Your job with the data below is to output exactly the lines from the one holding "¹¹⁵In 228 MHz" down to the one holding "amorphous In-Ga oxide", both included, and no others.

[Stored items]
☆ ☆ ☆ ☆

Calculated properties

Within MACE-MPA-0 (machine-learned potential), tetragonal Sn4Ni [I4/mmm, No. 139] (+2.4% biaxial strain parallel to (001)) is found to have a volume per atom of 25.2 A^3/atom.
Computed values

amorphous InGaZnO<sub>4</sub> (a-InGaZnO<sub>4</sub>), In atom (with a share of the trapped electrons; neighbours O at 2.08, 2.17 and 2.26 Å; nearest metal Ga at 2.64 Å; 1.57 Å from the defect) at an O vacancy holding one H (charge -1; as H on metal; the missing O was bonded to 1 In, 1 Ga and 1 Zn; nearest metals In at 1.6 Å, Ga at 1.7 Å, Zn at 2.5 Å, Zn at 2.7 Å and Ga at 3.7 Å) / DFT (r2SCAN) (remark: such values missed their lab check, which had only other elements; a learned potential made the glass; metals trap two of the electrons, and in HSE06 such forms are almost never as stable as charge +1) / C_Q (e²qQ/h) of ¹¹⁵In 361 MHz / asymmetry parameter η of the electric field gradient tensor 0.74
amorphous indium gallium zinc oxide with an atomic ratio of In:Ga:Zn = 2:1:1, In atom (bonded to 5 O at 2.05 to 2.29 Å), melt-quench model no. 3, without defects / DFT (r2SCAN) (remark: such values missed their lab check, which had only other elements; a learned potential made the glass) / C_Q (e²qQ/h) of ¹¹⁵In 170 MHz / asymmetry parameter η of the electric field gradient tensor 0.59
amorphous In-Zn mixed oxide with a molar In-to-Zn ratio of 1:2, In atom (bonded to 5 O; 3.16 Å from the defect) at an O vacancy holding one H (charge +1; as H on metal; the missing O was bonded to 1 In and 2 Zn; nearest metals Zn at 1.9 Å, In at 2.0 Å, Zn at 2.0 Å, In at 3.2 Å and Zn at 3.3 Å) / LAK on r2SCAN geometries (remark: such values missed their lab check, which had only other elements; a learned potential made the glass) / C_Q (e²qQ/h) of ¹¹⁵In 305 MHz
amorphous In-Ga mixed oxide with a molar In-to-Ga ratio of 1:2, In atom (bonded to 6 O; 3.71 Å from the defect) at interstitial H (charge -1; as a hydroxyl; nearest metals Ga at 2.4 Å, In at 2.5 Å, In at 2.8 Å, Ga at 2.9 Å and Ga at 3.0 Å) / DFT (r2SCAN) (remark: such values missed their lab check, which had only other elements; a learned potential made the glass; it may ionize in a larger cell; metals trap two of the electrons, and in HSE06 such forms are almost never as stable as charge +1) / C_Q (e²qQ/h) of ¹¹⁵In 165 MHz / asymmetry parameter η of the electric field gradient tensor 0.29
amorphous indium gallium zinc oxide with an atomic ratio of In:Ga:Zn = 2:1:2, In atom (bonded to 6 O at 2.09 to 2.46 Å), melt-quench model no. 2, without defects / LAK on r2SCAN geometries (remark: such values missed their lab check, which had only other elements; a learned potential made the glass) / C_Q (e²qQ/h) of ¹¹⁵In 257 MHz
amorphous In-Ga mixed oxide with a molar In-to-Ga ratio of 1:1, In atom (bonded to 5 O at 2.02 to 2.25 Å), melt-quench model no. 2, without defects / HSE06 on r2SCAN geometries (remark: such values missed their lab check, which had only other elements; a learned potential made the glass; the sign means little, as η is near 1) / C_Q (e²qQ/h) of ¹¹⁵In 354 MHz
amorphous indium gallium zinc oxide with an atomic ratio of In:Ga:Zn = 5:1:6, In atom (bonded to 6 O; 2.73 Å from the defect) at interstitial H (charge +1; as a hydroxyl; nearest metals Zn at 2.6 Å, In at 2.7 Å, In at 2.7 Å, In at 2.9 Å and Zn at 2.9 Å) / HSE06 on r2SCAN geometries (remark: such values missed their lab check, which had only other elements; a learned potential made the glass) / C_Q (e²qQ/h) of ¹¹⁵In -204 MHz
amorphous indium gallium zinc oxide with an atomic ratio of In:Ga:Zn = 4:2:3, In atom (bonded to 5 O; 3.79 Å from the defect) at interstitial H (charge +1; as a hydroxyl; nearest metals Zn at 2.4 Å, In at 2.5 Å, Zn at 2.5 Å, In at 2.6 Å and In at 2.6 Å) / LAK on r2SCAN geometries (remark: such values missed their lab check, which had only other elements; a learned potential made the glass; the sign means little, as η is near 1) / C_Q (e²qQ/h) of ¹¹⁵In -110 MHz
amorphous indium gallium zinc oxide with an atomic ratio of In:Ga:Zn = 3:2:1, In atom (bonded to 6 O; 3.05 Å from the defect) at interstitial H (charge +1; as a hydroxyl; nearest metals Ga at 2.4 Å, In at 2.6 Å, Zn at 2.6 Å, Ga at 2.8 Å and In at 3.1 Å) / HSE06 on r2SCAN geometries (remark: such values missed their lab check, which had only other elements; a learned potential made the glass) / C_Q (e²qQ/h) of ¹¹⁵In -157 MHz
amorphous indium gallium zinc oxide with an atomic ratio of In:Ga:Zn = 3:1:1, In atom (bonded to 6 O; 3.69 Å from the defect) at an O vacancy holding two H (charge 0; as two H on metals; the missing O was bonded to 2 In and 2 Zn; nearest metals Zn at 1.9 Å, In at 2.2 Å, Zn at 2.5 Å, In at 2.5 Å and Zn at 3.0 Å) / HSE06 on r2SCAN geometries (remark: such values missed their lab check, which had only other elements; a learned potential made the glass) / C_Q (e²qQ/h) of ¹¹⁵In -139 MHz
amorphous In<sub>2</sub>O<sub>3</sub> (a-In<sub>2</sub>O<sub>3</sub>), In atom (bonded to 6 O at 2.06 to 2.37 Å), melt-quench model no. 2, without defects / LAK on r2SCAN geometries (remark: such values missed their lab check, which had only other elements; a learned potential made the glass) / C_Q (e²qQ/h) of ¹¹⁵In 200 MHz
amorphous In-Zn oxide (In:Zn = 1:1), In atom (bonded to 5 O; 2.82 Å from the defect) at interstitial H (charge -1; as a hydroxyl; nearest metals Zn at 2.3 Å, In at 2.5 Å, In at 2.6 Å, In at 2.8 Å and In at 2.8 Å) / DFT (r2SCAN) (remark: such values missed their lab check, which had only other elements; a learned potential made the glass; metals trap two of the electrons, and in HSE06 such forms are almost never as stable as charge +1; includes a lasting rearrangement of the glass) / C_Q (e²qQ/h) of ¹¹⁵In 246 MHz / asymmetry parameter η of the electric field gradient tensor 0.64
amorphous indium gallium zinc oxide with an atomic ratio of In:Ga:Zn = 2:2:1, In atom (bonded to 6 O at 2.12 to 2.63 Å), melt-quench model no. 6, without defects / r2SCAN with semicore states (remark: such values missed their lab check, which had only other elements; a learned potential made the glass; the sign means little, as η is near 1) / C_Q (e²qQ/h) of ¹¹⁵In 228 MHz
amorphous In-Ga-Zn oxide (In:Ga:Zn = 1:3:6), In atom (bonded to 5 O; 3.87 Å from the defect) at an O vacancy (charge 0; the missing O was bonded to 1 Ga and 3 Zn; nearest metals Zn at 1.5 Å, Ga at 1.5 Å, Zn at 2.0 Å, Zn at 2.3 Å and Zn at 3.4 Å) / LAK on r2SCAN geometries (remark: such values missed their lab check, which had only other elements; a learned potential made the glass) / C_Q (e²qQ/h) of ¹¹⁵In 170 MHz
amorphous In-Ga oxide (In:Ga = 3:1), In atom (bonded to 5 O at 2.08 to 2.19 Å), defect-free, quenched sample 1 / DFT (r2SCAN) (remark: such values missed their lab check, which had only other elements; a learned potential made the glass) / C_Q (e²qQ/h) of ¹¹⁵In -157 MHz / asymmetry parameter η of the electric field gradient tensor 0.58
amorphous indium gallium zinc oxide with an atomic ratio of In:Ga:Zn = 3:1:2, In atom (bonded to 5 O at 2.05 to 2.45 Å), melt-quench model no. 7, without defects / DFT (r2SCAN) (remark: such values missed their lab check, which had only other elements; a learned potential made the glass) / C_Q (e²qQ/h) of ¹¹⁵In -319 MHz / asymmetry parameter η of the electric field gradient tensor 0.75
amorphous indium gallium zinc oxide with an atomic ratio of In:Ga:Zn = 5:1:3, In atom (bonded to 6 O; 3.72 Å from the defect) at interstitial H (charge -1; as H on metal; nearest metals In at 1.8 Å, Ga at 2.0 Å, Ga at 2.6 Å, Zn at 2.8 Å and In at 3.4 Å) / DFT (r2SCAN) (remark: such values missed their lab check, which had only other elements; a learned potential made the glass; usually not the lowest form at this charge) / C_Q (e²qQ/h) of ¹¹⁵In 196 MHz / asymmetry parameter η of the electric field gradient tensor 0.88
amorphous In-Ga-Zn oxide (In:Ga:Zn = 1:1:2), In atom (bonded to 6 O at 2.04 to 2.38 Å), defect-free, quenched sample 1 / DFT (r2SCAN) (remark: such values missed their lab check, which had only other elements; a learned potential made the glass; the sign means little, as η is near 1) / C_Q (e²qQ/h) of ¹¹⁵In -228 MHz / asymmetry parameter η of the electric field gradient tensor 0.97
amorphous In-Ga-Zn oxide (In:Ga:Zn = 1:3:2), In atom (bonded to 6 O at 2.06 to 2.43 Å), defect-free, quenched sample 4 / LAK on r2SCAN geometries (remark: such values missed their lab check, which had only other elements; a learned potential made the glass) / C_Q (e²qQ/h) of ¹¹⁵In -271 MHz
amorphous indium gallium zinc oxide with an atomic ratio of In:Ga:Zn = 2:3:1, In atom (bonded to 5 O at 2.08 to 2.22 Å), melt-quench model no. 1, without defects / r2SCAN with semicore states (remark: such values missed their lab check, which had only other elements; a learned potential made the glass) / C_Q (e²qQ/h) of ¹¹⁵In 216 MHz
amorphous indium gallium zinc oxide with an atomic ratio of In:Ga:Zn = 10:1:1, In atom (neighbours O at 2.12, 2.13, 2.15, 2.18, 2.29 and 2.31 Å; nearest metal In at 3.11 Å; 2.67 Å from the defect) at interstitial H (charge +1; as a hydroxyl; nearest metals In at 2.6 Å, In at 2.7 Å, In at 2.8 Å, Ga at 3.0 Å and In at 3.2 Å) / HSE06 on r2SCAN geometries (remark: such values missed their lab check, which had only other elements; a learned potential made the glass) / C_Q (e²qQ/h) of ¹¹⁵In -79 MHz / asymmetry parameter η of the electric field gradient tensor 0.73
amorphous In-Ga-Zn oxide (In:Ga:Zn = 4:1:1), In atom (bonded to 5 O at 2.08 to 2.24 Å), defect-free, quenched sample 1 / r2SCAN with semicore states (remark: such values missed their lab check, which had only other elements; a learned potential made the glass) / C_Q (e²qQ/h) of ¹¹⁵In 318 MHz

☆ ☆ ☆ ☆

Completed task:
amorphous indium gallium zinc oxide with an atomic ratio of In:Ga:Zn = 2:2:1, In atom (bonded to 6 O at 2.12 to 2.63 Å), melt-quench model no. 6, without defects / r2SCAN with semicore states (remark: such values missed their lab check, which had only other elements; a learned potential made the glass; the sign means little, as η is near 1) / C_Q (e²qQ/h) of ¹¹⁵In 228 MHz
amorphous In-Ga-Zn oxide (In:Ga:Zn = 1:3:6), In atom (bonded to 5 O; 3.87 Å from the defect) at an O vacancy (charge 0; the missing O was bonded to 1 Ga and 3 Zn; nearest metals Zn at 1.5 Å, Ga at 1.5 Å, Zn at 2.0 Å, Zn at 2.3 Å and Zn at 3.4 Å) / LAK on r2SCAN geometries (remark: such values missed their lab check, which had only other elements; a learned potential made the glass) / C_Q (e²qQ/h) of ¹¹⁵In 170 MHz
amorphous In-Ga oxide (In:Ga = 3:1), In atom (bonded to 5 O at 2.08 to 2.19 Å), defect-free, quenched sample 1 / DFT (r2SCAN) (remark: such values missed their lab check, which had only other elements; a learned potential made the glass) / C_Q (e²qQ/h) of ¹¹⁵In -157 MHz / asymmetry parameter η of the electric field gradient tensor 0.58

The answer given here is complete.